*WHAT TO PRODUCE*. Copy every line of the records below that holds the word "position".

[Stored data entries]
First-principles data

D022 NbAl3, zinc at the aluminum position (ZnAl) (site 2 of 2), 1-in-27 replacement by PET-MAD-S 1.6 (machine-learned potential) -> substitution energy 0.42 eV
trigonal WN (P3m1), oxygen at the nitrogen position (ON), +1.2% biaxial strain in the (0001) plane, 1/18 doping by LAK (remark: doubtful: it includes the strain energy of another functional's geometry) -> substitution energy -0.87 eV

Simulation summary

Ti$_{3}$Sn (#221); r²SCAN+SOC (remark: doubtful: the average over energy may be far from the value at the Fermi level itself, and can even change the other way); electronic density of states near the Fermi level (within about 0.2 eV): 1.217 states/eV per atom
| Compound | Symmetry | Case | Functional | Remark | Result |
|---|---|---|---|---|---|
| FeTi2(101) surface | I4/mmm, #139 | 8.4 Å film | GGA-PBEsol | - | density of states within about 0.2 eV of the Fermi level 0.926 states/eV per atom |
| SiTiZr(001) surface | I4/mmm, #139 | 22.0 Å film | r²SCAN | - | density of states within about 0.2 eV of the Fermi level 1.007 states/eV per atom |
| BaPRu(101) surface | P4/nmm, #129 | 3.7 Å film | r2SCAN+SOC | - | density of states within about 0.2 eV of the Fermi level 1.031 states/eV per atom |
| HfTe(11-20) surface | P-6m2, #187 | 5.5 Å film | r²SCAN | - | density of states within about 0.2 eV of the Fermi level 0.688 states/eV per atom |
| Ge2Ir2La | P4/nmm, #129 | - | r2SCAN-L | - | density of states within about 0.2 eV of the Fermi level 0.558 states/eV per atom |
| BiInRh(110) surface | F-43m, #216 | 6.8 Å film | HSE | - | density of states within about 0.2 eV of the Fermi level 0.523 states/eV per atom |
| Mo2Ti3Zn(101) surface | P4/mmm, #123 | 9.0 Å film | AM05 | doubtful: the average over energy may be far from the value at the Fermi level itself, and can even change the other way | density of states within about 0.2 eV of the Fermi level 1.114 states/eV per atom |
| Sr2Ca4La | P3m1 | (11-20) surface, 7.8 Å film | r²SCAN | - | density of states within about 0.2 eV of the Fermi level 1.429 states/eV per atom |
| Cu5Rh(10-10) surface | R32, #155 | 3.8 Å film | r²SCAN | - | density of states within about 0.2 eV of the Fermi level 0.635 states/eV per atom |
| Co2Ir2Ru | - | (0001)-oriented slab, about 10 Å thick (on the ordered crystal's own axes) | PBEsol+SOC | - | density of states within about 0.2 eV of the Fermi level 1.487 states/eV per atom; largest spin moment on one atom 1.195 μB; largest orbital moment on one atom, in size 0.067 μB |
| Mn3Fe | P63/mmc | (10-10) surface, 12.7 Å film | GGA-PBEsol | doubtful | density of states within about 0.2 eV of the Fermi level 1.272 states/eV per atom; spin polarisation near the Fermi level -2.51 %; largest spin moment on one atom 1.966 μB |
| Al2GaHf3PdRh2 | Amm2, #38 | - | r2SCAN+D3(BJ)-ATM+SOC | - | density of states within about 0.2 eV of the Fermi level 0.421 states/eV per atom |
| In4SbTe3(100) surface | I4/mmm, #139 | 6.1 Å film | GGA-PBEsol | - | density of states within about 0.2 eV of the Fermi level 0.283 states/eV per atom |
| TaCo8 | I4/mmm | (110) surface, 10.6 Å film | HSEsol | - | density of states within about 0.2 eV of the Fermi level 0.347 states/eV per atom; spin polarisation near the Fermi level -3.78 %; largest spin moment on one atom 1.906 μB |
| AgMgSr6(100) surface | I4/mmm, #139 | 14.3 Å film | BLYP | - | density of states within about 0.2 eV of the Fermi level 0.910 states/eV per atom |
| Y2Hf2Ir3 | R-3m | - | HISS | - | density of states within about 0.2 eV of the Fermi level 0.254 states/eV per atom |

*COMPLETED EXERCISE*.
D022 NbAl3, zinc at the aluminum position (ZnAl) (site 2 of 2), 1-in-27 replacement by PET-MAD-S 1.6 (machine-learned potential) -> substitution energy 0.42 eV
trigonal WN (P3m1), oxygen at the nitrogen position (ON), +1.2% biaxial strain in the (0001) plane, 1/18 doping by LAK (remark: doubtful: it includes the strain energy of another functional's geometry) -> substitution energy -0.87 eV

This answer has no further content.